> _TRY IT_
Among the records below, find each line bearing the word "heat" and copy it.

> _SOURCE MATERIAL_
================================
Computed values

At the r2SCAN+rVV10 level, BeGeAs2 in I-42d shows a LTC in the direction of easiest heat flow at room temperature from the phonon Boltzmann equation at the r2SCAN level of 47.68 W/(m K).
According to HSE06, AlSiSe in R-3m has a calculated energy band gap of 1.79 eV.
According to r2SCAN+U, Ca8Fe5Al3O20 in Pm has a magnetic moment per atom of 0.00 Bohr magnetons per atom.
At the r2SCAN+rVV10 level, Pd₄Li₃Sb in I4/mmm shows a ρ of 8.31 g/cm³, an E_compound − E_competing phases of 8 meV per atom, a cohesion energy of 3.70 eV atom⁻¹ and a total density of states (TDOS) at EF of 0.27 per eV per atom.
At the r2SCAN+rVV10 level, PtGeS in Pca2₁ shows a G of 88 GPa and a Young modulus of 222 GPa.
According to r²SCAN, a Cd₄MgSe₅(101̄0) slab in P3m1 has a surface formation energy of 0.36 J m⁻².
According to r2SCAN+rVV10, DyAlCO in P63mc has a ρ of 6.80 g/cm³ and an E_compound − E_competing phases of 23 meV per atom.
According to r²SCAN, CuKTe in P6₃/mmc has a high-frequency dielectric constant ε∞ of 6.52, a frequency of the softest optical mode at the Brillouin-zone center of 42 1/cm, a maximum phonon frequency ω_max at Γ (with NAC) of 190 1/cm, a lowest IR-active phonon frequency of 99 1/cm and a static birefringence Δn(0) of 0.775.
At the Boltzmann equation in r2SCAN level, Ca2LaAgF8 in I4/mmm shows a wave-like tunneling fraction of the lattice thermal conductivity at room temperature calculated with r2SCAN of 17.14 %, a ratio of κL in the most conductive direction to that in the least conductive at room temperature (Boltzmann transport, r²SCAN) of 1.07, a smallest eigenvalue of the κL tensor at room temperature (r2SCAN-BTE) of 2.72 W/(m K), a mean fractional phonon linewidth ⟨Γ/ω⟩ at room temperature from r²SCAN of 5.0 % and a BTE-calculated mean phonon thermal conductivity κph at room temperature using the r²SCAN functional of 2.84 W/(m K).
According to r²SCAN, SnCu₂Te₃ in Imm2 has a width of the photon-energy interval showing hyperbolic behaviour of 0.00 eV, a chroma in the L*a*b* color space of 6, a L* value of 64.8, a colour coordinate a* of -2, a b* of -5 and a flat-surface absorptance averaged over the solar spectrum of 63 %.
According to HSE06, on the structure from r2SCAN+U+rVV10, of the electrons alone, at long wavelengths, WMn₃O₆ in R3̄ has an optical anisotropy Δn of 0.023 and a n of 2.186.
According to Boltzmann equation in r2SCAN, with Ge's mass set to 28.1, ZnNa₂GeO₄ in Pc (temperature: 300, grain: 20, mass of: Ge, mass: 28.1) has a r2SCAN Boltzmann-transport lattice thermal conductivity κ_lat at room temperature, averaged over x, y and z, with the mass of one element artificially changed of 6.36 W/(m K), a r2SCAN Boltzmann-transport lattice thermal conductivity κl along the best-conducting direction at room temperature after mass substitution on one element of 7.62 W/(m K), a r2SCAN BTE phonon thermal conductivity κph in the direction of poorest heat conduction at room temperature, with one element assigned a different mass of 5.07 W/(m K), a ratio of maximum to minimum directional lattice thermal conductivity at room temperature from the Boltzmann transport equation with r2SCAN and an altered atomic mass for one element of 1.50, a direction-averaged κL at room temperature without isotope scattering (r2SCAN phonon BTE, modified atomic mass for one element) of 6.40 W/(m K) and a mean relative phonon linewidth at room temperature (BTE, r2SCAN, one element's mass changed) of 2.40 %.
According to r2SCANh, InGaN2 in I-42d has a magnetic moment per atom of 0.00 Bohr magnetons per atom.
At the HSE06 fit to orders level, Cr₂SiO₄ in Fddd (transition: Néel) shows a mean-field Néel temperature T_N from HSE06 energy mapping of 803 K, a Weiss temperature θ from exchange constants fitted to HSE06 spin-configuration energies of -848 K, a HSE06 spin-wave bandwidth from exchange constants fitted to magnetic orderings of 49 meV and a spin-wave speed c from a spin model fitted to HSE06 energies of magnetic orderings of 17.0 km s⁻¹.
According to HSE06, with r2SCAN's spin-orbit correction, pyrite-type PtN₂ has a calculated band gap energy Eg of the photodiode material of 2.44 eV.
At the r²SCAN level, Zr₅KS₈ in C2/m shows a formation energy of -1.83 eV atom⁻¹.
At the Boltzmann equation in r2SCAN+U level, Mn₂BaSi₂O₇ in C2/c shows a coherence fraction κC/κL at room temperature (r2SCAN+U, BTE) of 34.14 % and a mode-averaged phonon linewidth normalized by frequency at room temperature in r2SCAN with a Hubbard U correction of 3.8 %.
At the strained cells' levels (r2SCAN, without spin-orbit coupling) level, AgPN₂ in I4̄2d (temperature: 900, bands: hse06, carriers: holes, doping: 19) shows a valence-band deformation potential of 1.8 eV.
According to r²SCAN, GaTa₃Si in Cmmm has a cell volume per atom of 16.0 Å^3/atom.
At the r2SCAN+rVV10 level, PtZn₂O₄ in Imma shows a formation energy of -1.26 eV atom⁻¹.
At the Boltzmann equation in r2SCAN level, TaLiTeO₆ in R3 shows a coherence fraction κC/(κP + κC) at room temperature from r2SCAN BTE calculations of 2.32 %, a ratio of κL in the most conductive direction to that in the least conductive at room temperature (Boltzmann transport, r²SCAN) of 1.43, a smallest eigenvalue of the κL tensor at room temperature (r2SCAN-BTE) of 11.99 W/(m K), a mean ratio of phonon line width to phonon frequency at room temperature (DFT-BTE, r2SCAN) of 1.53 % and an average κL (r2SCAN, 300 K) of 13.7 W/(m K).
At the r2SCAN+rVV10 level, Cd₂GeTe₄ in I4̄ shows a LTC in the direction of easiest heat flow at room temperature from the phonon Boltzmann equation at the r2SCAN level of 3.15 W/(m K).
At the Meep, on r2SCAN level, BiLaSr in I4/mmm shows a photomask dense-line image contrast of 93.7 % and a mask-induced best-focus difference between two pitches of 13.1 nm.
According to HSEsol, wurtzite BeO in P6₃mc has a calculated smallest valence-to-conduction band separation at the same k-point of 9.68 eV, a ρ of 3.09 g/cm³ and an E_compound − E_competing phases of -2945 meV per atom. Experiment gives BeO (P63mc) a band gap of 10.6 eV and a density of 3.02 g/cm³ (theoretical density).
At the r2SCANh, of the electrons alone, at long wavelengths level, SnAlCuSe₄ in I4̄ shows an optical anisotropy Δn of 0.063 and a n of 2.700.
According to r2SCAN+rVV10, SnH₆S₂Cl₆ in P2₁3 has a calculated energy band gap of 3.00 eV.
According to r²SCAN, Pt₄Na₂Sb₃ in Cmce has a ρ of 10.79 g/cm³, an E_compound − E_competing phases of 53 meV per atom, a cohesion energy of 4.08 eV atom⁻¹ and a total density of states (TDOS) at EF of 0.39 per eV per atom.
================================
> _SOLUTION FOR THIS TASK_
At the r2SCAN+rVV10 level, BeGeAs2 in I-42d shows a LTC in the direction of easiest heat flow at room temperature from the phonon Boltzmann equation at the r2SCAN level of 47.68 W/(m K).
According to Boltzmann equation in r2SCAN, with Ge's mass set to 28.1, ZnNa₂GeO₄ in Pc (temperature: 300, grain: 20, mass of: Ge, mass: 28.1) has a r2SCAN Boltzmann-transport lattice thermal conductivity κ_lat at room temperature, averaged over x, y and z, with the mass of one element artificially changed of 6.36 W/(m K), a r2SCAN Boltzmann-transport lattice thermal conductivity κl along the best-conducting direction at room temperature after mass substitution on one element of 7.62 W/(m K), a r2SCAN BTE phonon thermal conductivity κph in the direction of poorest heat conduction at room temperature, with one element assigned a different mass of 5.07 W/(m K), a ratio of maximum to minimum directional lattice thermal conductivity at room temperature from the Boltzmann transport equation with r2SCAN and an altered atomic mass for one element of 1.50, a direction-averaged κL at room temperature without isotope scattering (r2SCAN phonon BTE, modified atomic mass for one element) of 6.40 W/(m K) and a mean relative phonon linewidth at room temperature (BTE, r2SCAN, one element's mass changed) of 2.40 %.
At the r2SCAN+rVV10 level, Cd₂GeTe₄ in I4̄ shows a LTC in the direction of easiest heat flow at room temperature from the phonon Boltzmann equation at the r2SCAN level of 3.15 W/(m K).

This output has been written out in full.